*To do*: Beginning with the line below that contains "remark: a learned" and ending with the line that contains "predicted E_Tauc: 4.32 eV", copy every line exactly. Copy nothing else.

Stored entries:

*****

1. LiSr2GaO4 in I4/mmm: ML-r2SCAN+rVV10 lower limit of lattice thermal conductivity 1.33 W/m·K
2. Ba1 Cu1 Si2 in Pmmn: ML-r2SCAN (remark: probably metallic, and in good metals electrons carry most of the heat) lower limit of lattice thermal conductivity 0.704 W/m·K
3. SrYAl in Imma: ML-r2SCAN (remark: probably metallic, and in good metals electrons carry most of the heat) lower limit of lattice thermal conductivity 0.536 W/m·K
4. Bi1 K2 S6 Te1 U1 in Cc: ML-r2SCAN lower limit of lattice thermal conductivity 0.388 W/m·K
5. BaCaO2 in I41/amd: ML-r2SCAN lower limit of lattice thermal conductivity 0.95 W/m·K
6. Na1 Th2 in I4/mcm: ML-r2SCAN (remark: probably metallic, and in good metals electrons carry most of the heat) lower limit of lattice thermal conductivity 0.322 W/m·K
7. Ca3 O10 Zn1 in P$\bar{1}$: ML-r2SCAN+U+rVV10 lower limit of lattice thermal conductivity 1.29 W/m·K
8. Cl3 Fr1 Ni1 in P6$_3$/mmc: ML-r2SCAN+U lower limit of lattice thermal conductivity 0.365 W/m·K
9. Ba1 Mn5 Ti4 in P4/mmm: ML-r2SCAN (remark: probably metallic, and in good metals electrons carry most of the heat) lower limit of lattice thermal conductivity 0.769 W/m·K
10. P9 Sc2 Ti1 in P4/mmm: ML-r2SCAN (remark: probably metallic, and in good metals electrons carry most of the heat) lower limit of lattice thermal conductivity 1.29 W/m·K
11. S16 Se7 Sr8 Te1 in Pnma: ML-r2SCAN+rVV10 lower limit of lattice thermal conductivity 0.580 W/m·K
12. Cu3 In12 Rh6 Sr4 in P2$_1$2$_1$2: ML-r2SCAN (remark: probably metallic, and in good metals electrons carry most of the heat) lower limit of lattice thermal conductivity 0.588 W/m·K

*****

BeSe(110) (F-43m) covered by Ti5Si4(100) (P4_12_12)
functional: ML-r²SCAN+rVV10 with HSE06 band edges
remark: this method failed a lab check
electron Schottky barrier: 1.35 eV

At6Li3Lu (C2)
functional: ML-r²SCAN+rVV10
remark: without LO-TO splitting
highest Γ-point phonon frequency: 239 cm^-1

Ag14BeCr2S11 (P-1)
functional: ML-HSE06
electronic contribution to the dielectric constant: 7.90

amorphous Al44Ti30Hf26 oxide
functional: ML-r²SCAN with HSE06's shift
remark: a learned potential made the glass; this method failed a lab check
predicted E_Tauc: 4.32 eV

*****

*Reply*:
remark: a learned potential made the glass; this method failed a lab check
predicted E_Tauc: 4.32 eV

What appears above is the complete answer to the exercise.